> Work instructions
Where a line contains the word "area", copy that line from the records below.

> Collected data

= = = =

# Neural-network predictions (not first-principles results)

Calculations on Mo3Ga on top of 6H-SiC (0001) with ML-r2SCAN with HSE06 band edges (remark: this method failed a lab check) yield a Schottky barrier height for electrons of 0.9 eV.
Calculations on CuGa2 on top of Ga2AsSb (110) with ML-r2SCAN yield an energy per unit interface area of 0.6 J m⁻².
Calculations on CoCuO4 (space group I-4m2) with ML-HSE06 yield a ΔEf of -0.4 eV/atom.
With ML-HSE06, we obtain for B7O18SbW2 (space group Pnna) an estimated bandgap of 3.6 eV.
Calculations on CoMnP4 (space group P2_12_12) with ML-r2SCAN yield a ρ(300 K) of 62 uOhm cm.
Calculations on ErGa2 on top of BP (110) with ML-r2SCAN yield an energy per unit interface area of 1.2 J m⁻².
Calculations on the Br3Hg6IO10Tl4(-121) surface (space group P1) with ML-r2SCAN yield a CO adsorption energy (r2SCAN) of -0.5 eV.
Calculations on melt-quenched amorphous Hf0.68Sr0.24Si0.08O1.438N0.215 with ML-r2SCAN+rVV10 (remark: a learned potential made the glass) yield a mass per unit volume of 7.7 g/cm^3.
Calculations on La8O21Te3 (space group C2) with ML-r2SCAN yield a high-frequency dielectric constant ε∞ of 3.9.
With an ML model of a dielectric-dependent hybrid with spin–orbit coupling, we obtain for the AgTaO3–CaHfO3 heterointerface on Ca0.5Pb0.5Zr0.5Ge0.5O3(001) (remark: this method failed a lab check) an Ev(AgTaO3) - Ev(CaHfO3) of 1.0 eV.
Calculations on SrSmCuO3Cl (space group P4/nmm) with ML-r2SCAN yield an average electron effective mass of 1.1 m_0.
With ML-r2SCAN, we obtain for AlFe3 (space group R-3m) a plasma energy ħω_p of 5.3 eV.
Calculations on CaF8Tl2 (space group C2/m) with ML-HSE06 yield a high-frequency dielectric constant ε∞ of 2.5.
Calculations on the AlCuO2(102) surface (space group I-42d) with ML-RPBE yield a ΔE_CO* (RPBE) of -1.1 eV.
Calculations on Ba3O7Ti2 (space group P-1) with ML-PBEsol yield a bulk modulus B0 of 85 GPa.
With ML-r2SCAN+U+rVV10, we obtain for Cl8CsGe2V (space group P-3) an estimated bandgap of 1.2 eV.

= = = =

> Expected answer
Calculations on CuGa2 on top of Ga2AsSb (110) with ML-r2SCAN yield an energy per unit interface area of 0.6 J m⁻².
Calculations on ErGa2 on top of BP (110) with ML-r2SCAN yield an energy per unit interface area of 1.2 J m⁻².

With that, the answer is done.